** EXERCISE **
Your response must be the entire set of entries, reproduced word for word.

** RECORDS SHOWN **

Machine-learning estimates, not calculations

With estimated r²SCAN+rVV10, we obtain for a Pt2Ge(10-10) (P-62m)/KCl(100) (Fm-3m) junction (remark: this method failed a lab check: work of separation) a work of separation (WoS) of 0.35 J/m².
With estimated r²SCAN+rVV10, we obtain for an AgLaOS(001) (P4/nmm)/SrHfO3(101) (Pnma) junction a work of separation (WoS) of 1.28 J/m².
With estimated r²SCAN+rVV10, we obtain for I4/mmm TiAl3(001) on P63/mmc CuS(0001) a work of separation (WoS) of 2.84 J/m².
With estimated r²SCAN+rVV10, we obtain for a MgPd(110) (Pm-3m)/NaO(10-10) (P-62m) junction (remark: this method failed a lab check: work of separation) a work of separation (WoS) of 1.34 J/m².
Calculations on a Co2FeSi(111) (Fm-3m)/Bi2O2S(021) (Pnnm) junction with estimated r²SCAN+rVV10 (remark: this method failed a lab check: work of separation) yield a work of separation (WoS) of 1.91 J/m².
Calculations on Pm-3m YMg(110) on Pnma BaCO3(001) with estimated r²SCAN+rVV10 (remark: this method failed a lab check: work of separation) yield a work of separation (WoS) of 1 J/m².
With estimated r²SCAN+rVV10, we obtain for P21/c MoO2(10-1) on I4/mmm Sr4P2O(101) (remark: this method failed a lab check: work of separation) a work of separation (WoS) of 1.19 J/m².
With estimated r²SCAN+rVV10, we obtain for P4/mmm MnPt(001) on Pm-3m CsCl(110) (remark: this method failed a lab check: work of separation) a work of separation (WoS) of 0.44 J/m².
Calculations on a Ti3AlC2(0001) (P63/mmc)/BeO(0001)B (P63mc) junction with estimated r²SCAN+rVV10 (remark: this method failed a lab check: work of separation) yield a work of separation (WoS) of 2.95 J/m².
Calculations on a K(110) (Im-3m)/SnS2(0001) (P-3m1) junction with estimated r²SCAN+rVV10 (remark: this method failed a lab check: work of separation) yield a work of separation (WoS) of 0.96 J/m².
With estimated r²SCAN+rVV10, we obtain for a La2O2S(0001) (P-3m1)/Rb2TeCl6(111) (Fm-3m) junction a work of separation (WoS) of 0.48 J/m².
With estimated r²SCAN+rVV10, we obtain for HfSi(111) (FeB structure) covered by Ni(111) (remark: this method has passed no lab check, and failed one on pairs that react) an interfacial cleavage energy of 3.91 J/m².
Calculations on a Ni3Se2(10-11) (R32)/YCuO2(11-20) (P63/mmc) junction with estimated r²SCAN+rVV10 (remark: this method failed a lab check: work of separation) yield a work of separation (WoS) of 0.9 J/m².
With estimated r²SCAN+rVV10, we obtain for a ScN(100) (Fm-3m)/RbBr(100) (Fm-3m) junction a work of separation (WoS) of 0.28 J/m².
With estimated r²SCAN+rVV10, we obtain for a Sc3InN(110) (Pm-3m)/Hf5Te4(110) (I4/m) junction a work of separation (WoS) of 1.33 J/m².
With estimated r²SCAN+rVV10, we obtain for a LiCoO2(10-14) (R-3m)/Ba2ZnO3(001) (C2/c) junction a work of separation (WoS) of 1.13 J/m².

** WRITTEN ANSWER **
Machine-learning estimates, not calculations

With estimated r²SCAN+rVV10, we obtain for a Pt2Ge(10-10) (P-62m)/KCl(100) (Fm-3m) junction (remark: this method failed a lab check: work of separation) a work of separation (WoS) of 0.35 J/m².
With estimated r²SCAN+rVV10, we obtain for an AgLaOS(001) (P4/nmm)/SrHfO3(101) (Pnma) junction a work of separation (WoS) of 1.28 J/m².
With estimated r²SCAN+rVV10, we obtain for I4/mmm TiAl3(001) on P63/mmc CuS(0001) a work of separation (WoS) of 2.84 J/m².
With estimated r²SCAN+rVV10, we obtain for a MgPd(110) (Pm-3m)/NaO(10-10) (P-62m) junction (remark: this method failed a lab check: work of separation) a work of separation (WoS) of 1.34 J/m².
Calculations on a Co2FeSi(111) (Fm-3m)/Bi2O2S(021) (Pnnm) junction with estimated r²SCAN+rVV10 (remark: this method failed a lab check: work of separation) yield a work of separation (WoS) of 1.91 J/m².
Calculations on Pm-3m YMg(110) on Pnma BaCO3(001) with estimated r²SCAN+rVV10 (remark: this method failed a lab check: work of separation) yield a work of separation (WoS) of 1 J/m².
With estimated r²SCAN+rVV10, we obtain for P21/c MoO2(10-1) on I4/mmm Sr4P2O(101) (remark: this method failed a lab check: work of separation) a work of separation (WoS) of 1.19 J/m².
With estimated r²SCAN+rVV10, we obtain for P4/mmm MnPt(001) on Pm-3m CsCl(110) (remark: this method failed a lab check: work of separation) a work of separation (WoS) of 0.44 J/m².
Calculations on a Ti3AlC2(0001) (P63/mmc)/BeO(0001)B (P63mc) junction with estimated r²SCAN+rVV10 (remark: this method failed a lab check: work of separation) yield a work of separation (WoS) of 2.95 J/m².
Calculations on a K(110) (Im-3m)/SnS2(0001) (P-3m1) junction with estimated r²SCAN+rVV10 (remark: this method failed a lab check: work of separation) yield a work of separation (WoS) of 0.96 J/m².
With estimated r²SCAN+rVV10, we obtain for a La2O2S(0001) (P-3m1)/Rb2TeCl6(111) (Fm-3m) junction a work of separation (WoS) of 0.48 J/m².
With estimated r²SCAN+rVV10, we obtain for HfSi(111) (FeB structure) covered by Ni(111) (remark: this method has passed no lab check, and failed one on pairs that react) an interfacial cleavage energy of 3.91 J/m².
Calculations on a Ni3Se2(10-11) (R32)/YCuO2(11-20) (P63/mmc) junction with estimated r²SCAN+rVV10 (remark: this method failed a lab check: work of separation) yield a work of separation (WoS) of 0.9 J/m².
With estimated r²SCAN+rVV10, we obtain for a ScN(100) (Fm-3m)/RbBr(100) (Fm-3m) junction a work of separation (WoS) of 0.28 J/m².
With estimated r²SCAN+rVV10, we obtain for a Sc3InN(110) (Pm-3m)/Hf5Te4(110) (I4/m) junction a work of separation (WoS) of 1.33 J/m².
With estimated r²SCAN+rVV10, we obtain for a LiCoO2(10-14) (R-3m)/Ba2ZnO3(001) (C2/c) junction a work of separation (WoS) of 1.13 J/m².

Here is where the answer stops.